_DIRECTIONS FOR THIS TASK_: In the data that follows, find the line containing "H 7.705 0.165 20.057"; then quote that line and every line after it, exactly, through the last one.

_DATA FOR REVIEW_:
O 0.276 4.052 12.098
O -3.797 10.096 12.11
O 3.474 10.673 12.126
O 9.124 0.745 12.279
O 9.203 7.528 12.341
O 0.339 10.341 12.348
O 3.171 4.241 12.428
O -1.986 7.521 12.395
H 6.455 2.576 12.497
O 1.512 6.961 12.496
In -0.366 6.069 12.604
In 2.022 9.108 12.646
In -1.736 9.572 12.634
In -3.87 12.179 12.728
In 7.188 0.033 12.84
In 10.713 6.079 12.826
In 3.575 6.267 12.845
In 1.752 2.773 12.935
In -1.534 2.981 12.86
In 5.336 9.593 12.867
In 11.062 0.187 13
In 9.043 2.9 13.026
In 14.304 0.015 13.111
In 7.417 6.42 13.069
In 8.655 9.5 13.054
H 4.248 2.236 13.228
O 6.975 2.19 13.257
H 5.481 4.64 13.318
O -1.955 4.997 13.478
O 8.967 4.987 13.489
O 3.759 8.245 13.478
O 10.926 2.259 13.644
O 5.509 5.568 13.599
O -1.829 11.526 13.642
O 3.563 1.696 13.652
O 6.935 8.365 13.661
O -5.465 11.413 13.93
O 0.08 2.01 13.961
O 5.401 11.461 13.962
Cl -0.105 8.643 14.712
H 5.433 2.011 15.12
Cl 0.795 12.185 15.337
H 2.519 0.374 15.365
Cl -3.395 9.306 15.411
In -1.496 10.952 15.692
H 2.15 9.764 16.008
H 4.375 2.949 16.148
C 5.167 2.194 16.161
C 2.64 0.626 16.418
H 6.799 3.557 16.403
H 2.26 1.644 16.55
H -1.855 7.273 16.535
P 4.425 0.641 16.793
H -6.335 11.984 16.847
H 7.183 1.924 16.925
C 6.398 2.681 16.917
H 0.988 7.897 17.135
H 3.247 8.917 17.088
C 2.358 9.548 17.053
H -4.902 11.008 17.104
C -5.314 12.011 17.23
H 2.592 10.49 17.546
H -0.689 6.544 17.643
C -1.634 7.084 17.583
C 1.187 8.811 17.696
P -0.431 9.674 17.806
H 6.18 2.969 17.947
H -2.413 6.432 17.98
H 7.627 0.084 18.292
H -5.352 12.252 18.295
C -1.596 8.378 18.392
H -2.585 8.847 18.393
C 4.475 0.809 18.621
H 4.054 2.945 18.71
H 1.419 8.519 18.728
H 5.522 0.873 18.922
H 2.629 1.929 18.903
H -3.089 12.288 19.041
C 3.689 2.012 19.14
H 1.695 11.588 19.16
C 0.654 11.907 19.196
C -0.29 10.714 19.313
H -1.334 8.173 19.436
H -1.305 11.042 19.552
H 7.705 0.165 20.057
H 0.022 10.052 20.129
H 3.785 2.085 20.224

_ANSWER TO THIS EXERCISE_:
H 7.705 0.165 20.057
H 0.022 10.052 20.129
H 3.785 2.085 20.224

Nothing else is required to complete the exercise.